» Work instruction
Only the lines below, from the one with "H 9.43 3.575 22.19" through the one with "In 10.757 2.178 13.456", are to be written out, exactly.

(Records drawn from a dataset)
■ ■ ■
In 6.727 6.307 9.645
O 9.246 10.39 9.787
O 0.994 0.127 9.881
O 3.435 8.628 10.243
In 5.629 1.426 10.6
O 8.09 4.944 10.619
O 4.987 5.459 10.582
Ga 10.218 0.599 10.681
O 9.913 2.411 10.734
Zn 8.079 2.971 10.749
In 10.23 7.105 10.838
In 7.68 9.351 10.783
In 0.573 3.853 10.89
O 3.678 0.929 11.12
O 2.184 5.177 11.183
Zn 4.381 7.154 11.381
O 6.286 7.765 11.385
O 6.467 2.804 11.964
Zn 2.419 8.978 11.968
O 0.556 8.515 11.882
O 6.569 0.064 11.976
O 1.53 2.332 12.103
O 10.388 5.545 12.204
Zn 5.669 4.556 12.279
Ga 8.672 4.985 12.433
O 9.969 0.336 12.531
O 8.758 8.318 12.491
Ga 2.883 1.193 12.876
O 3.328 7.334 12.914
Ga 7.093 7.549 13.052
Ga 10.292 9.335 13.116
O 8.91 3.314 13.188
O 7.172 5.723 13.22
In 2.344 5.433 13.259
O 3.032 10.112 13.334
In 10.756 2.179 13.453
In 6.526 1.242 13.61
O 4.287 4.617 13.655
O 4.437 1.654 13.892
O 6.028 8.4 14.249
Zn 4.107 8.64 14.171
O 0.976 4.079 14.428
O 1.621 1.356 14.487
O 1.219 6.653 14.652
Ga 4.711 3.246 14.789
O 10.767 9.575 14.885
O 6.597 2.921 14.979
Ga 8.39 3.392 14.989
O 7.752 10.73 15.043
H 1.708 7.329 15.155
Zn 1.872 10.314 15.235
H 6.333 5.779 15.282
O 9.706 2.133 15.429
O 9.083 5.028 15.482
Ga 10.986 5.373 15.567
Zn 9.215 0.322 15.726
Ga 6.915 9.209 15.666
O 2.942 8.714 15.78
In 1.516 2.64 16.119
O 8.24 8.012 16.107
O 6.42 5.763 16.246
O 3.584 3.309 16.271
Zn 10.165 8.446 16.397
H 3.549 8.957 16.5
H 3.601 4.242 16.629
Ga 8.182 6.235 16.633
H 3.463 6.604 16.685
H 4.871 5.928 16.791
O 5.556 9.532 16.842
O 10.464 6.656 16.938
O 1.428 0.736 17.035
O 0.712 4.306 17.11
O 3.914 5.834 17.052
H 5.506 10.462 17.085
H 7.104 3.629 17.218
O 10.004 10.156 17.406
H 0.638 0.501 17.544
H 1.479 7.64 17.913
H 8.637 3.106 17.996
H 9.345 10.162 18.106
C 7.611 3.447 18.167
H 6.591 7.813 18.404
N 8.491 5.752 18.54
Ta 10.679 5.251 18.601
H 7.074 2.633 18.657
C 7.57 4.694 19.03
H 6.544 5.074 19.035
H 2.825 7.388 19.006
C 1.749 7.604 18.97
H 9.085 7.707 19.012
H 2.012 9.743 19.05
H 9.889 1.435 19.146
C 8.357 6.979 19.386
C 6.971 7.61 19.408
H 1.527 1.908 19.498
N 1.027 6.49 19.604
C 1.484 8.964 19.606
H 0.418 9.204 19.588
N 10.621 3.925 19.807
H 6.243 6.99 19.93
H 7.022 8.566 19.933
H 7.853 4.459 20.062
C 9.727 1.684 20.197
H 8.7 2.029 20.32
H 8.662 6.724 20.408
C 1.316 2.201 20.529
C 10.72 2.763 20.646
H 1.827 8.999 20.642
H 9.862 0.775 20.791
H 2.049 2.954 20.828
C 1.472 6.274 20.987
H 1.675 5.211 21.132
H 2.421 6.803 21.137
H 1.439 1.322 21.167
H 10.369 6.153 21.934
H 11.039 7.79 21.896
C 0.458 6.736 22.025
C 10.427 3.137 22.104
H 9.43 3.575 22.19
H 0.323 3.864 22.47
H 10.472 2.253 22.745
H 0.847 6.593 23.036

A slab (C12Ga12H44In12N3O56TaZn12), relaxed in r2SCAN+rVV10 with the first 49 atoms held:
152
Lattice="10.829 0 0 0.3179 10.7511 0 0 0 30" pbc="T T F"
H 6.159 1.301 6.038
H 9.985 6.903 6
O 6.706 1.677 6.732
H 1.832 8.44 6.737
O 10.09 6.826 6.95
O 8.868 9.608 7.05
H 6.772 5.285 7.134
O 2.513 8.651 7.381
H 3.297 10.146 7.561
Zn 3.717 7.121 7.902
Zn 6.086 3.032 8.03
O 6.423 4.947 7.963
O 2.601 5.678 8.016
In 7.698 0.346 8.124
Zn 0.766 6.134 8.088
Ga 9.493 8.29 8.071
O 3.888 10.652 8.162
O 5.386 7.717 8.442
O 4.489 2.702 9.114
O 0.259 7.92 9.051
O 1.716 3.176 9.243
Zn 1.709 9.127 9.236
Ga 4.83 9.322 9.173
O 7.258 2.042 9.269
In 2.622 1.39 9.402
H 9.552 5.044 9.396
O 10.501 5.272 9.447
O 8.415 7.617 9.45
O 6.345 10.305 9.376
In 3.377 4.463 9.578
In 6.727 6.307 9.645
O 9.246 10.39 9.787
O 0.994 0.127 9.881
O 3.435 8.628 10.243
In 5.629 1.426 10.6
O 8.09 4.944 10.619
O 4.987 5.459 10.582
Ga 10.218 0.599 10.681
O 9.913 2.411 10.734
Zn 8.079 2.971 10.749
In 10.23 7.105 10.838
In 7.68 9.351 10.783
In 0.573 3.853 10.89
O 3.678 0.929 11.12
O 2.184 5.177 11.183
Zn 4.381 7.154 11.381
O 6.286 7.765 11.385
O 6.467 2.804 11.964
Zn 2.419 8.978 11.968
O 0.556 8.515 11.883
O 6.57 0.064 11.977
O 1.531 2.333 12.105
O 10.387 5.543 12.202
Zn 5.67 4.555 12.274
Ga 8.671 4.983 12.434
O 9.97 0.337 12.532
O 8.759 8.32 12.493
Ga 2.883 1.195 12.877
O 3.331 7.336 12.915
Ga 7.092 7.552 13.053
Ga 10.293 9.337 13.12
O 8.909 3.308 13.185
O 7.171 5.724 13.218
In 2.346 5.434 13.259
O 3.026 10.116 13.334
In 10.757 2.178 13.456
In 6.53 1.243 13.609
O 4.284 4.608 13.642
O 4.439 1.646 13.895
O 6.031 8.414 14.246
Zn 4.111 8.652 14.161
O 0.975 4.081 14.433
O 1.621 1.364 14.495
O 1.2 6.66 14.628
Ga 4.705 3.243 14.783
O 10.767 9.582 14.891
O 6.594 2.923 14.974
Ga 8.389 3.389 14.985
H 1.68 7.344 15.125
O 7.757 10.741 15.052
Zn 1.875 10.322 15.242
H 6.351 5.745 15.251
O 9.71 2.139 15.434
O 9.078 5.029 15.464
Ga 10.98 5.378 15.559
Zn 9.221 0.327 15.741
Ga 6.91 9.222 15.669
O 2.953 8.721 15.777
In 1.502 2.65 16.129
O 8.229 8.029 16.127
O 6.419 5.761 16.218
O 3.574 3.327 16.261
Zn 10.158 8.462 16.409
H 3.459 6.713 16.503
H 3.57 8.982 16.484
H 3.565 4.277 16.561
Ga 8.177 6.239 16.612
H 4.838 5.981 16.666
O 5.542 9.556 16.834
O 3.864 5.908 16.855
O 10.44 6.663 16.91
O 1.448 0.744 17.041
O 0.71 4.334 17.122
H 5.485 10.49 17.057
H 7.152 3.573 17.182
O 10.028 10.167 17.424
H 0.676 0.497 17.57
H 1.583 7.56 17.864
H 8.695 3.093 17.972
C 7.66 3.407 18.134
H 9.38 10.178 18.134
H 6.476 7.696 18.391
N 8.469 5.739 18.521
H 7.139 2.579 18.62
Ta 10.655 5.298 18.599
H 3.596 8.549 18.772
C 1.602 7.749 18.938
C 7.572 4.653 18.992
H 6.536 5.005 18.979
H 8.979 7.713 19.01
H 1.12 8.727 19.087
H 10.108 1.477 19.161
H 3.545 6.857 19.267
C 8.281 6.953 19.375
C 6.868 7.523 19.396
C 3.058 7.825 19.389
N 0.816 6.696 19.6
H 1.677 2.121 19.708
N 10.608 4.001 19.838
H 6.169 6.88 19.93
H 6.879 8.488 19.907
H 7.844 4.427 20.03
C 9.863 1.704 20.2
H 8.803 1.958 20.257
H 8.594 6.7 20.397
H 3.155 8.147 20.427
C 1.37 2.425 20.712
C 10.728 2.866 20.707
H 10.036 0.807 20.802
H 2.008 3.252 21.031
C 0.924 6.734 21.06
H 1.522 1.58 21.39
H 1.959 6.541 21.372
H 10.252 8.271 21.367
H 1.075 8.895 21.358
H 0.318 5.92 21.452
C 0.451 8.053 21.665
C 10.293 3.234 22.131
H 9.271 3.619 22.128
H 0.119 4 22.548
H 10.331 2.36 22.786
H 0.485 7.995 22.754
■ ■ ■
» Completed task
H 9.43 3.575 22.19
H 0.323 3.864 22.47
H 10.472 2.253 22.745
H 0.847 6.593 23.036

A slab (C12Ga12H44In12N3O56TaZn12), relaxed in r2SCAN+rVV10 with the first 49 atoms held:
152
Lattice="10.829 0 0 0.3179 10.7511 0 0 0 30" pbc="T T F"
H 6.159 1.301 6.038
H 9.985 6.903 6
O 6.706 1.677 6.732
H 1.832 8.44 6.737
O 10.09 6.826 6.95
O 8.868 9.608 7.05
H 6.772 5.285 7.134
O 2.513 8.651 7.381
H 3.297 10.146 7.561
Zn 3.717 7.121 7.902
Zn 6.086 3.032 8.03
O 6.423 4.947 7.963
O 2.601 5.678 8.016
In 7.698 0.346 8.124
Zn 0.766 6.134 8.088
Ga 9.493 8.29 8.071
O 3.888 10.652 8.162
O 5.386 7.717 8.442
O 4.489 2.702 9.114
O 0.259 7.92 9.051
O 1.716 3.176 9.243
Zn 1.709 9.127 9.236
Ga 4.83 9.322 9.173
O 7.258 2.042 9.269
In 2.622 1.39 9.402
H 9.552 5.044 9.396
O 10.501 5.272 9.447
O 8.415 7.617 9.45
O 6.345 10.305 9.376
In 3.377 4.463 9.578
In 6.727 6.307 9.645
O 9.246 10.39 9.787
O 0.994 0.127 9.881
O 3.435 8.628 10.243
In 5.629 1.426 10.6
O 8.09 4.944 10.619
O 4.987 5.459 10.582
Ga 10.218 0.599 10.681
O 9.913 2.411 10.734
Zn 8.079 2.971 10.749
In 10.23 7.105 10.838
In 7.68 9.351 10.783
In 0.573 3.853 10.89
O 3.678 0.929 11.12
O 2.184 5.177 11.183
Zn 4.381 7.154 11.381
O 6.286 7.765 11.385
O 6.467 2.804 11.964
Zn 2.419 8.978 11.968
O 0.556 8.515 11.883
O 6.57 0.064 11.977
O 1.531 2.333 12.105
O 10.387 5.543 12.202
Zn 5.67 4.555 12.274
Ga 8.671 4.983 12.434
O 9.97 0.337 12.532
O 8.759 8.32 12.493
Ga 2.883 1.195 12.877
O 3.331 7.336 12.915
Ga 7.092 7.552 13.053
Ga 10.293 9.337 13.12
O 8.909 3.308 13.185
O 7.171 5.724 13.218
In 2.346 5.434 13.259
O 3.026 10.116 13.334
In 10.757 2.178 13.456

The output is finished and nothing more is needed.